WHAT TO WORK ON: Some of the lines below need repeating. Reproduce exactly those between the lines holding "Compound & Symmetry" and "gas-phase reaction Ru(CH2CHCH2)2(cod)", inclusive.

MATERIAL PROVIDED:
+ + + +

Crystal  Space group  System  Method  Result
orthorhombic Y$_7$C$_2$Sb$_3$  Cmmm, orthorhombic  121Sb Mössbauer spectrum  r2SCAN  average isomer shift relative to InSb 1.44 mm/s
tetragonal magnesium hafnium nitride (MgHfN$_2$)  I4$_1$/amd, tetragonal  -  r2SCAN  average volume of magnesium atoms by Bader partitioning 4.8 Å3; average volume of hafnium atoms by Bader partitioning 10.2 Å3; average volume of nitrogen atoms by Bader partitioning 14.8 Å3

DFT results

harmonic transition-state theory on RPBE//rev-vdW-DF2 run on Rh(CH3)(CO)2* + H* -> Rh(CO)2* + CH4* on Rh (211) finished: base-10 logarithm of the per-site forward rate constant in s⁻¹ at 200 °C and unit coverages = 6.9, base-10 logarithm of the per-site forward rate constant in s⁻¹ at 300 °C and unit coverages = 8.0, base-10 logarithm of the per-site forward rate constant in s⁻¹ at 400 °C and unit coverages = 8.8, base-10 logarithm of the per-site reverse rate constant in s⁻¹ at 300 °C and unit coverages = 4.8
harmonic transition-state theory on optB88-vdW//rev-vdW-DF2 run on MoOCl(ads) → MoCl(ads) + O(ads) on the Mo(111) surface (remark: the same calculation in rev-vdW-DF2 missed its lab check on barriers) finished: log₁₀ of the forward rate constant kf (s⁻¹) at 200 °C = 4.9, log₁₀ of the forward rate constant kf (s⁻¹) at 300 °C = 6.4, log₁₀ of the forward rate constant kf (s⁻¹) at 400 °C = 7.3, base-10 logarithm of the per-site reverse rate constant in s⁻¹ at 300 °C and unit coverages = 7.4
harmonic transition-state theory on optB88-vdW//rev-vdW-DF2 run on the reaction RuF* → Ru* + F* on Ru(0001) precovered with 7.9 SiF per nm², 1.02 nm² cell (remark: the same calculation in rev-vdW-DF2 missed its lab check on clean surfaces' barriers; the layer rearranges into a lower form than its reference; the layer has a lower arrangement that the search missed; the barrier may be too high, as the path starts above the reactants' lowest state; counts from the reactant's rearranged layer; the top may be too high, as its layer is in a higher form than the reactant's; the search may have missed a lower arrangement of the layer; a lower path, on which other bonds change too, may exist) finished: log₁₀ of the forward rate constant kf (s⁻¹) at 200 °C = -6.7, log₁₀ of the forward rate constant kf (s⁻¹) at 300 °C = -3.3, log₁₀ of the forward rate constant kf (s⁻¹) at 400 °C = -1.0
Ca2Pt3O8 in R-3m
functional: DFT-r2SCAN
electrons per atom (filled shells, Pt 5d): 7.6
band centre from the valence band top (filled shells, Pt 5d): -4.02 eV
electrons per atom (filled shells, O 2p): 5.0
band centre from the valence band top (filled shells, O 2p): -3.94 eV

FeRh5Ga6 in Immm
functional: DFT-r2SCAN
electrons per atom (filled shells, Fe 3d): 7.0
band centre from the Fermi level (filled shells, Fe 3d): -1.72 eV
electrons per atom (filled shells, Rh 4d): 8.4
band centre from the Fermi level (filled shells, Rh 4d): -3.06 eV
electrons per atom (filled shells, Ga 4s): 1.0
band centre from the Fermi level (filled shells, Ga 4s): -8.04 eV

RbYS2O8 in P-3
functional: DFT-r2SCAN
electrons per atom (filled shells, Rb 4p): 6.0
band centre from the valence band top (filled shells, Rb 4p): -7.88 eV
electrons per atom (filled shells, Y 4d): 1.1
band centre from the valence band top (filled shells, Y 4d): -4.03 eV
electrons per atom (filled shells, S 3p): 1.2
band centre from the valence band top (filled shells, S 3p): -5.87 eV

KRbCO3 in C2/c
functional: DFT-r2SCAN
electrons per atom (filled shells, Rb 4p): 6.0
band centre from the valence band top (filled shells, Rb 4p): -9.57 eV
electrons per atom (filled shells, K 3p): 6.0
band centre from the valence band top (filled shells, K 3p): -12.42 eV
electrons per atom (filled shells, C 2p): 1.4
band centre from the valence band top (filled shells, C 2p): -5.68 eV

Tl2NaK3Br6 in C2/m
functional: r2SCAN+rVV10
electrons per atom (filled shells, K 3p): 6.0
band centre from the valence band top (filled shells, K 3p): -12.28 eV
electrons per atom (filled shells, Tl 6s): 1.9
band centre from the valence band top (filled shells, Tl 6s): -3.24 eV
electrons per atom (filled shells, Tl 6p): 0.8
electrons per atom (filled shells, Br 4p): 5.6

TaZrSi in Pnma
functional: DFT-r2SCAN
electrons per atom (filled shells, Zr 4d): 3.1
band centre from the Fermi level (filled shells, Zr 4d): -1.77 eV
electrons per atom (filled shells, Ta 5d): 4.1
band centre from the Fermi level (filled shells, Ta 5d): -1.82 eV
electrons per atom (filled shells, Si 3p): 3.0
band centre from the Fermi level (filled shells, Si 3p): -2.93 eV

PuNp3K4S8 in R-3m
functional: r2SCAN+rVV10
electrons per atom (filled shells, Pu 5f): 5.3
band centre from the valence band top (filled shells, Pu 5f): -1.04 eV
electrons per atom (filled shells, S 3p): 4.8
band centre from the valence band top (filled shells, S 3p): -3.35 eV

Pb2PoI2 in R-3m
functional: r2SCAN+rVV10
electrons per atom (filled shells, Pb 6s): 2.0
band centre from the valence band top (filled shells, Pb 6s): -7.43 eV
electrons per atom (filled shells, Pb 6p): 1.7
electrons per atom (filled shells, Po 6p): 4.4
band centre from the valence band top (filled shells, Po 6p): -1.43 eV
electrons per atom (filled shells, I 5p): 5.2

Cu6GeSi in P4/mmm
functional: DFT-r2SCAN
electrons per atom (filled shells, Si 3p): 3.4
band centre from the Fermi level (filled shells, Si 3p): -4.49 eV

CrOF in Cmcm
functional: r2SCAN+U+rVV10
electrons per atom (filled shells, Cr 3d): 4.0
band centre from the valence band top (filled shells, Cr 3d): -2.62 eV
electrons per atom (filled shells, O 2p): 5.0
band centre from the valence band top (filled shells, O 2p): -4.07 eV
electrons per atom (filled shells, F 2p): 5.6
band centre from the valence band top (filled shells, F 2p): -4.74 eV

ScAgBaTe3 in Cmcm
functional: r2SCAN+rVV10
electrons per atom (filled shells, Te 5s): 1.8
band centre from the valence band top (filled shells, Te 5s): -11.08 eV
electrons per atom (filled shells, Te 5p): 4.9
band centre from the valence band top (filled shells, Te 5p): -2.57 eV

LuFe4Cm3O12 in Pm
functional: r2SCAN+U
electrons per atom (filled shells, Lu 5d): 1.2
band centre from the valence band top (filled shells, Lu 5d): -3.29 eV
electrons per atom (filled shells, Lu 4f): 14
band centre from the valence band top (filled shells, Lu 4f): -2.67 eV
electrons per atom (filled shells, Fe 3d): 5.7
band centre from the valence band top (filled shells, Fe 3d): -5.65 eV

C12H12B2N4 in P21/c
functional: r2SCAN+rVV10
electrons per atom (filled shells, C 2p): 2.8
band centre from the valence band top (filled shells, C 2p): -4.91 eV
electrons per atom (filled shells, H 1s): 0.6
band centre from the valence band top (filled shells, H 1s): -6.49 eV
electrons per atom (filled shells, B 2p): 1.8
band centre from the valence band top (filled shells, B 2p): -3.81 eV

TlNaGe2Cl6 in C2/c
functional: r2SCAN+rVV10
electrons per atom (filled shells, Tl 6s): 2.0
band centre from the valence band top (filled shells, Tl 6s): -3.50 eV
electrons per atom (filled shells, Tl 6p): 0.7
electrons per atom (filled shells, Ge 4s): 1.8
band centre from the valence band top (filled shells, Ge 4s): -5.47 eV
electrons per atom (filled shells, Ge 4p): 1.7

WCo2B4 in Immm
functional: DFT-r2SCAN
electrons per atom (filled shells, W 5d): 4.9
band centre from the Fermi level (filled shells, W 5d): -5.23 eV
electrons per atom (filled shells, Co 3d): 7.8
band centre from the Fermi level (filled shells, Co 3d): -2.58 eV
electrons per atom (filled shells, B 2p): 2.6
band centre from the Fermi level (filled shells, B 2p): -6.52 eV

Zn2TlRbCl6 in C2/c
functional: r2SCAN+rVV10
electrons per atom (filled shells, Rb 4p): 6.0
band centre from the valence band top (filled shells, Rb 4p): -8.71 eV
electrons per atom (filled shells, Tl 6s): 1.9
band centre from the valence band top (filled shells, Tl 6s): -2.65 eV
electrons per atom (filled shells, Tl 6p): 0.7
electrons per atom (filled shells, Zn 3d): 10

HfMgAc2O6 in P2_1/c
functional: DFT-r2SCAN
electrons per atom (filled shells, Ac 6d): 1.1
band centre from the valence band top (filled shells, Ac 6d): -2.19 eV
electrons per atom (filled shells, Ac 5f): 0.4
band centre from the valence band top (filled shells, Ac 5f): -1.67 eV
electrons per atom (filled shells, Hf 5d): 1.7
band centre from the valence band top (filled shells, Hf 5d): -2.61 eV

InCuIrMg in F-43m
functional: DFT-r2SCAN
electrons per atom (filled shells, Ir 5d): 8.5
band centre from the Fermi level (filled shells, Ir 5d): -2.44 eV
electrons per atom (filled shells, Cu 3d): 9.8
band centre from the Fermi level (filled shells, Cu 3d): -3.27 eV
electrons per atom (filled shells, In 5s): 1.3
band centre from the Fermi level (filled shells, In 5s): -6.84 eV

Sn4Ir2Ba in Pnma
functional: DFT-r2SCAN
electrons per atom (filled shells, Sn 5p): 2.7
band centre from the Fermi level (filled shells, Sn 5p): -3.17 eV

FeMnTiGe in F-43m
functional: DFT-r2SCAN
electrons per atom (filled shells, Ti 3d): 3.1
band centre from the Fermi level (filled shells, Ti 3d): -2.13 eV
electrons per atom (filled shells, Mn 3d): 5.7
band centre from the Fermi level (filled shells, Mn 3d): -3.02 eV
electrons per atom (filled shells, Fe 3d): 6.8
band centre from the Fermi level (filled shells, Fe 3d): -2.68 eV

Ga2Ag4Y3 in C2/m
functional: DFT-r2SCAN
electrons per atom (filled shells, Y 4d): 2.0
band centre from the Fermi level (filled shells, Y 4d): -2.15 eV
electrons per atom (filled shells, Ag 4d): 9.7
band centre from the Fermi level (filled shells, Ag 4d): -5.15 eV
electrons per atom (filled shells, Ga 4s): 1.3
band centre from the Fermi level (filled shells, Ga 4s): -6.44 eV

NpTl3Se4 in C2/c
functional: r2SCAN+rVV10
electrons per atom (filled shells, Tl 6s): 1.8
band centre from the valence band top (filled shells, Tl 6s): -4.75 eV
electrons per atom (filled shells, Tl 6p): 1.1
electrons per atom (filled shells, Np 6d): 2.2
electrons per atom (filled shells, Np 5f): 3.9
band centre from the valence band top (filled shells, Np 5f): -1.30 eV

Ta5Ga2Ge in I4/mcm
functional: DFT-r2SCAN
electrons per atom (filled shells, Ta 5d): 4.0
band centre from the Fermi level (filled shells, Ta 5d): -2.11 eV
electrons per atom (filled shells, Ga 4s): 1.0
band centre from the Fermi level (filled shells, Ga 4s): -7.38 eV
electrons per atom (filled shells, Ga 4p): 2.4
band centre from the Fermi level (filled shells, Ga 4p): -3.25 eV

Pt2PdSb in P4/mmm
functional: DFT-r2SCAN
electrons per atom (filled shells, Pt 5d): 9.1
band centre from the Fermi level (filled shells, Pt 5d): -3.57 eV
electrons per atom (filled shells, Pd 4d): 9.3
band centre from the Fermi level (filled shells, Pd 4d): -3.27 eV
electrons per atom (filled shells, Sb 5s): 1.6
band centre from the Fermi level (filled shells, Sb 5s): -10.47 eV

r2SCAN+rVV10 predicts that O8Pb3Sb2 in C2/m, no. 12 (+1.5% biaxial strain parallel to (001)) has a mean electron mass of 0.40 electron masses.
hybrid DFT (HSE06) gives CaPbSSe in P4mm, no. 99 a mean electron mass of 0.16 electron masses.
DFT (r2SCAN) predicts that ScB4Sb5 in I-4 has a mean electron mass of 0.82 electron masses.
DFT (PBEsol) gives GeHfO8Sn2 in Cmmm, no. 65 a mean electron mass of 0.27 electron masses.
DFT (PBEsol) predicts that BaSr2Ti3O9 in P-3m1 (+2.4% uniaxial strain along [11-20], other dimensions held) (remark: doubtful: the result may have an error that comes from the set-up or the analysis) has a mean electron mass of 0.56 electron masses.
SCAN+rVV10 gives ordered Mg0.25Cd0.75S0.5Se0.5 in R3m, no. 160 a mean electron mass of 0.15 electron masses.
DFT (PBEsol) gives O6Pb2ScTa in P4/mmm, no. 123 (pressure: 8 GPa) (remark: doubtful) a mean electron mass of 0.42 electron masses.
DFT (r2SCAN) predicts that Se3Y2 in R-3, no. 148 has a mean electron mass of 0.80 electron masses.
LMBJ gives Li7O6Ta in R3, no. 146 (+1.5% shear, axes [11-20] and [1-100]) (remark: doubtful) a mean electron mass of 5.23 electron masses.
hybrid DFT (HSE06) predicts that ordered K0.5Na0.5SrCl3 in R3, no. 146 has a mean electron mass of 0.44 electron masses.
hybrid DFT (HSE06) gives AlLiMg2Se4 in I-42m, no. 121 a mean electron mass of 0.22 electron masses.
DFT (PBEsol) gives Cs2F4O2Te in I4/mmm, no. 139 a mean electron mass of 0.91 electron masses.
DFT (LDA) gives Cs2MgSe3SiTe in Cm, no. 8 (remark: doubtful) a mean electron mass of 0.57 electron masses.
HLE16 gives Br6Ni2Zn in P-31m, no. 162 (remark: doubtful) a mean electron mass of 1.90 electron masses.
HSE06+D3 gives C6H18SSi2 in C2/c, no. 15 (pressure: 2 GPa) a mean electron mass of 0.54 electron masses.
r2SCAN+D3(BJ)-ATM gives C7H5As in Pc, no. 7 a mean electron mass of 2.06 electron masses.
hybrid DFT (HSE06) predicts that MgPb3S4 in C2/m, no. 12 (biaxially strained by +2% in the (001) plane, cell otherwise fixed) has a mean electron mass of 0.27 electron masses.
r2SCAN+D3(BJ) gives C18H12N4 in P-1, no. 2 (remark: doubtful: the cell isn't fully relaxed) a mean electron mass of 1.35 electron masses.
SCAN gives Li2BaNb2O7 in I4/mmm (on the lattice of Li2SrNb2O7) a mean electron mass of 0.43 electron masses.
DFT (PBEsol) predicts that PbTe7Zn6 in R3m, no. 160 has a mean electron mass of 0.86 electron masses.
r2SCAN+D3(BJ) predicts that Al4AsB3N8 in P3m1, no. 156 has a mean electron mass of 0.74 electron masses.
r2SCAN+rVV10 predicts that AlGa6PSb6 in Imm2, no. 44 (remark: doubtful) has a mean electron mass of 0.07 electron masses.
DFT (r2SCAN) predicts that MgZn2InGaO6 in Pm (+1.5% biaxial strain in the (001) plane) has a mean electron mass of 0.23 electron masses.
hybrid DFT (HSE06) predicts that Sc2S2Te in Immm (+1.5% biaxial strain in the (001) plane) has a mean electron mass of 0.62 electron masses.
DFT (PBEsol) gives Rb2SI4 in I4/mmm a mean electron mass of 0.46 electron masses.
hybrid DFT (HSE06) gives beta-SnSe in Cmcm (+3% biaxial strain in the (001) plane) a mean electron mass of 0.21 electron masses.
LAK predicts that Al2Ga5Sb7 in I-4m2, no. 119 (uniaxial [001] strain of +2.4%) has a mean electron mass of 0.06 electron masses.
DFT (r2SCAN) gives CdI2-type SiS2 in P-3m1 (at 2 GPa) a mean electron mass of 0.36 electron masses.
HSE12 gives C26H12Se8 in P-1, no. 2 a mean electron mass of 2.83 electron masses.
DFT (PBEsol) predicts that AgNa2O2Rb in I4/mmm, no. 139 has a mean electron mass of 0.67 electron masses.
GLLB-SC gives C14H14N4O6 in P-1, no. 2 (pressure: 1.5 GPa) (remark: doubtful) a mean electron mass of 4.22 electron masses.
DFT (PBEsol) predicts that AlIn2N3 in P3m1, no. 156 (uniaxial [0001] strain of +0.5%) has a mean electron mass of 0.07 electron masses.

Simulation summary

Compound & Symmetry & System & Functional & Remark & Result \\
\hline
bare Mo(110) & - & reaction [C4H7O]* + MoCl5 → Cl* + [C4H7O]MoCl4* at a full inhibitor layer of butanal (bound by butanal → C4H7O* + ½ H2; 5.9 per nm²), 1.54 nm² cell, gas at 10 Pa & transition-state theory on r2SCAN+rVV10 & not checked against measurements; each molecule is taken to wait as the bound ion; no saddle was found; the adsorbed precursor is ionized, so this holds only at about one per cell; the product can fall back, so it assumes a further step that takes 1 s; the products lie above the transition state; with estimated vibrations & lg(r_net / s⁻¹) per site, competing pathways excluded, T = 250 °C -15.8; lg(r_net / s⁻¹) per site, competing pathways excluded, T = 400 °C -13.8; lg(r_net / s⁻¹) per site, competing pathways excluded, T = 550 °C -13.8 \\
amorphous In-Zn oxide (In:Zn = 1:3) & - & O atom (bonded to 1 In and 3 Zn; 4.00 Å from the defect) at interstitial H (charge -1; as a hydroxyl; nearest metals Zn at 2.3 Å, Zn at 2.4 Å, In at 2.7 Å, Zn at 2.7 Å and Zn at 2.8 Å) & HSE06 on r2SCAN geometries & such values missed their lab check; a learned potential made the glass; it may ionize in a larger cell; metals trap two of the electrons, and in HSE06 such forms are almost never as stable as charge +1 & ¹⁷O quadrupolar coupling constant C_Q 3.40 MHz \\
Si2ON2 & Cmc21 & Rh on Si's site & DD-RSH-CAM & - & Rh–O nearest-neighbour bond length for charge -1 1.94 Å; distance of the Rh atom from the lattice site, charge -1 0.38 Å; Rh–O nearest-neighbour bond length for charge -2 1.98 Å; distance of the Rh atom from the lattice site, charge -2 0.27 Å; Rh–N nearest-neighbour bond length for charge -3 2.04 Å; distance of the Rh atom from the lattice site, charge -3 0.70 Å \\
gas-phase reaction Ru(CH2CHCH2)2(cod) → Ru(cyclo[CH2CH2CHCHCH2CHCHCH])(CH2CHCH2) + CH3CHCH2 & - & cod: 1,5-cyclooctadiene & RPBE//PBE0-D3(BJ) & not checked against measurements & ΔH_r(T = 298 K) 38.7 kJ mol⁻¹ \\
RhAl & Pm-3m & Rh-Al divacancy & DFT-r2SCAN & not checked against measurements & migration volume ΔV_m 1.4 Å3; ν_0 (Vineyard) 110 THz; magnitude of the imaginary frequency at the saddle point 3.7 THz \\
SiF(OSiH3)3 + NH3 reaction yielding HF + Si(NH2)(OSiH3)3 in water & - & 1 M undissociated species in pure water, implicit solvent only & LC-ωPBE-D3(BJ)/SMD//B3LYP-D4 & checked against only a few measurements; the continuum hydrates HF too weakly & free-energy change ΔG from reactants to products at 25 °C 71.0 kJ mol⁻¹ \\
reaction BC* → B* + C* on Si-terminated tetragonal MoSi2(112) & - & - & optB88-vdW//rev-vdW-DF2 & not checked against measurements; the surface itself rearranges; an adsorbed atom has sunk below the surface & surface reaction energy ΔE, each adsorbate in its own cell 0.78 eV \\
isolated Cu adatom on two pseudomorphic Co layers grown on Cu(111) & - & - & transition-state theory on PBEsol & not checked against measurements; the added element's arrangement is assumed & single-path hopping rate in the most favorable direction at 25 °C 6.2e+10 s⁻¹ \\
the aqueous cleavage of the Ge-Ge bond of GeH3-GeH3 (a cluster model of germanium) by HF2⁻ & - & 3 further explicit waters, etchant at 1 mol/L, direct path with no adduct & PBE0-D3(BJ)/SMD//B3LYP-D4 & this method missed its lab check; rough, as its top isn't a saddle; ωB97M-V's barriers for Ge and SiGe are far above those from measured etch rates & largest free energy barrier at 25 °C measured from the reactants or any preceding minimum 151.0 kJ mol⁻¹; log10 of the reaction rate per bond in 1/s from the Eyring equation at 25 °C with 1 M etchant -13.7 \\
Al3Pt2 & No. 164 & 0.2 atomic percent excess aluminum & RPBE + transition-state theory with r2SCAN vibrations & the same calculation in r2SCAN missed its lab check on diffusion in compounds; a lower path may exist & E_a of Al net-transport diffusivity (not tracer) at 300 °C, ⊥ c 1.65 eV; common logarithm of the basal-plane net-transport diffusivity (not the tracer value) of aluminum in cm²/s at 100 °C -24.7; common logarithm of the basal-plane net-transport diffusivity (not the tracer value) of aluminum in cm²/s at 300 °C -16.9; common logarithm of the basal-plane net-transport diffusivity (not the tracer value) of aluminum in cm²/s at 400 °C -14.8 \\
O–Se pair (neutral atoms, isolated) & - & collision: head-on, energy: CM frame, electronic state: lowest found & scalar-relativistic r2SCAN & not checked against measurements & minimum approach distance at an energy of 1000 eV 0.4091 Å; minimum approach distance at an energy of 3000 eV 0.2637 Å \\
Si(100)-(2×1) with two F atoms per dimer, one at each end & - & N atom (bonded to 2 C, and to Si of the surface) of intact adsorbed pyridine, adsorbate coverage of 0.85 per nm² & r2SCAN+rVV10 & at best metastable, as a reacted form is lower & distance from N to its nearest bonded C neighbour 1.34 Å; distance from N to its farthest bonded C neighbor 1.35 Å; nitrogen–silicon bond distance to the surface 1.93 Å; vertical distance above the highest heavy atom of the adsorbate-free surface 0.3 Å \\
gas-phase reaction Mo(OMe)6 + H2O → Mo(OH)(OMe)5 + MeOH & - & - & transition-state theory on r2SCAN-D4//PBE0-D3(BJ) & not checked against measurements; the barrier from the reactants' complex may be much higher & log10 of the pseudo-first-order rate coefficient (s⁻¹) at 200 °C under 100 Pa of the co-reactant -4.3; log10 of the pseudo-first-order rate coefficient (s⁻¹) at 300 °C under 100 Pa of the co-reactant -3.3; log10 of the pseudo-first-order rate coefficient (s⁻¹) at 400 °C under 100 Pa of the co-reactant -2.5 \\
the gas-phase reaction HfCp2Me2 + HF → HfCpMe2F + CpH & - & - & PBE0-D3(BJ) & - & imaginary frequency of the transition state (absolute value) 610 1/cm; internuclear distance of the partially broken F-H bond in the activated complex 1.132 Å; internuclear distance of the partially broken Hf-C bond in the activated complex 3.689 Å; C-H distance of the forming bond at the TS 1.439 Å; Hf-F distance of the forming bond at the TS 2.147 Å \\
breaking of the Ge-Si bond in a cluster model of SiGe, Ge(OH)2F-SiH3, on reaction with HF2⁻ in the aqueous phase & - & with 3 extra explicit water molecules and 1 M etchant, via an associative route & ωB97M-V/SMD//B3LYP-D4 & this method missed its lab check & Gibbs free energy of the reactant complex relative to the separated reactants at 25 °C 15.9 kJ mol⁻¹; G_rel of the Ge–F bond-forming, H-transfer transition state TS1 (25 °C, zero at separated reactants) 27.6 kJ mol⁻¹; ΔG(INT1, adduct) at 25 °C relative to separated reactants 6.0 kJ mol⁻¹; ΔG(TS2, Ge–F formation + H transfer) vs. separated reactants at 25 °C 58.2 kJ mol⁻¹; free energy of intermediate 2 (an adduct) with respect to the isolated reactants at 25 °C 24.3 kJ mol⁻¹; Gibbs free energy change from the isolated reactants to transition state 3 (germanium–silicon bond scission) at 25 °C 152.3 kJ mol⁻¹ \\
α-cristobalite SiO2(101) with 4.9 single silanols per nm² & - & reaction O-H* + SiH4 → O-SiH3* + H2 (first ligand exchange), 1.63 nm² cell & HSE06-D3(BJ)//r2SCAN+rVV10 & not checked against measurements & adsorption energy prior to reaction, negative for binding -0.27 eV; net reaction energy including product desorption, from separated reactants to separated products -0.85 eV; reaction energy from separated reactants to adsorbed products, before desorption -0.93 eV; desorption energy of the gaseous product 0.08 eV \\
As2Se3 & C2/m & interstitial Cl & r2SCAN+rVV10 & - & Bader charge on Cl for defect charge state q = +1 -0.36 e; Bader charge on Cl for defect charge state q = -1 -0.61 e \\
polar Pca2₁ phase of ZrO2 with 3.12 cat.% Ni and compensating vacancies on 1.56% of O sites & - & 0 GPa, one Zr31NiO63 quasirandom supercell, spatially uniform +P to −P switching, cross-plane oxygen motion through Pbcm & r2SCAN+rVV10 & not checked against measurements & activation barrier for ferroelectric switching 129.8 meV per formula unit; total energy change on polarization reversal with the dopant configuration frozen 0.0 meV per formula unit; spontaneous polarization P_s (half the switched charge along c) 66.3 μC/cm2 \\
α-Al2O3 (0001), clean surface & - & ligand transfer O* + SiF4 → O-SiF3* + F*, which hands F to a top Al atom (originally bonded to 3 O), simulation cell with a 1.37 nm² cross-section parallel to the surface & RPBE//r2SCAN+rVV10 & not checked against measurements; the saddle may be that of another motion & reaction barrier with respect to the adsorbed reactant 0.34 eV; saddle-point energy relative to the separated reactants -0.86 eV; barrier height for the reverse reaction 1.22 eV \\
amorphous InGaZnO4 & - & O atom (of a hydroxyl; neighbours In at 2.05 Å (which has 5 O), In at 2.15 Å (6 O); H at 0.999 Å; 1.0 Å from the defect) at an O vacancy holding two H (charge +2; as one H on metal and a hydroxyl; the missing O was bonded to 3 In and 1 Zn; nearest metals Zn at 1.7 Å, In at 2.2 Å, In at 2.3 Å, In at 2.5 Å and Zn at 3.0 Å) & LAK ΔSCF on r2SCAN geometries & a learned potential made the glass; without the cell's charged background, about 0.2 eV higher per unit of positive charge & oxygen 1s core-level binding energy minus its mean value in the film without defects 0.61 eV \\
Ru(0001) with a quarter monolayer of atomic oxygen adsorbed at hcp hollows in a (2×2) arrangement & - & C atom (bonded to H, 2 C and Hf; one of 10 alike) of intact adsorbed HfCp2Cl2, adsorbate coverage of 0.99 per nm² & PBEsol ΔSCF on r2SCAN+rVV10 geometries & not checked against measurements & core-level C 1s binding-energy shift (relative to C bonded to H, 2 C and Hf in gaseous HfCp2Cl2, after adding the adsorbate-free surface's work function) -0.92 eV \\
TiCl4 at the OH-terminated 4H-SiC(0001) surface, one OH per topmost Si & - & adsorbed without dissociation, 1.02/nm² & r2SCAN+rVV10 & an idealized termination & Q_Bader(adsorbate), net 0.01 e; vacuum level shift upon adsorption 0.04 eV \\
CTa & No. 225 & vacancy-mediated Co diffusion, on the C sublattice, in a pair with one C vacancy & HSE06 on r2SCAN geometries & not checked against measurements; a hybrid on so coarse a k-mesh is unreliable in a metal; activation energies built on it missed their lab check & migration barrier in all three dimensions 2.70 eV \\
V–Ir pair (neutral atoms, isolated) & - & collision: head-on, energy: CM frame, electronic state: lowest found & scalar-relativistic LDA & not checked against measurements & minimum approach distance at an energy of 300 eV 0.845 Å; minimum approach distance at an energy of 1000 eV 0.635 Å; minimum approach distance at an energy of 3000 eV 0.456 Å \\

+ + + +

EXERCISE RESPONSE:
Compound & Symmetry & System & Functional & Remark & Result \\
\hline
bare Mo(110) & - & reaction [C4H7O]* + MoCl5 → Cl* + [C4H7O]MoCl4* at a full inhibitor layer of butanal (bound by butanal → C4H7O* + ½ H2; 5.9 per nm²), 1.54 nm² cell, gas at 10 Pa & transition-state theory on r2SCAN+rVV10 & not checked against measurements; each molecule is taken to wait as the bound ion; no saddle was found; the adsorbed precursor is ionized, so this holds only at about one per cell; the product can fall back, so it assumes a further step that takes 1 s; the products lie above the transition state; with estimated vibrations & lg(r_net / s⁻¹) per site, competing pathways excluded, T = 250 °C -15.8; lg(r_net / s⁻¹) per site, competing pathways excluded, T = 400 °C -13.8; lg(r_net / s⁻¹) per site, competing pathways excluded, T = 550 °C -13.8 \\
amorphous In-Zn oxide (In:Zn = 1:3) & - & O atom (bonded to 1 In and 3 Zn; 4.00 Å from the defect) at interstitial H (charge -1; as a hydroxyl; nearest metals Zn at 2.3 Å, Zn at 2.4 Å, In at 2.7 Å, Zn at 2.7 Å and Zn at 2.8 Å) & HSE06 on r2SCAN geometries & such values missed their lab check; a learned potential made the glass; it may ionize in a larger cell; metals trap two of the electrons, and in HSE06 such forms are almost never as stable as charge +1 & ¹⁷O quadrupolar coupling constant C_Q 3.40 MHz \\
Si2ON2 & Cmc21 & Rh on Si's site & DD-RSH-CAM & - & Rh–O nearest-neighbour bond length for charge -1 1.94 Å; distance of the Rh atom from the lattice site, charge -1 0.38 Å; Rh–O nearest-neighbour bond length for charge -2 1.98 Å; distance of the Rh atom from the lattice site, charge -2 0.27 Å; Rh–N nearest-neighbour bond length for charge -3 2.04 Å; distance of the Rh atom from the lattice site, charge -3 0.70 Å \\
gas-phase reaction Ru(CH2CHCH2)2(cod) → Ru(cyclo[CH2CH2CHCHCH2CHCHCH])(CH2CHCH2) + CH3CHCH2 & - & cod: 1,5-cyclooctadiene & RPBE//PBE0-D3(BJ) & not checked against measurements & ΔH_r(T = 298 K) 38.7 kJ mol⁻¹ \\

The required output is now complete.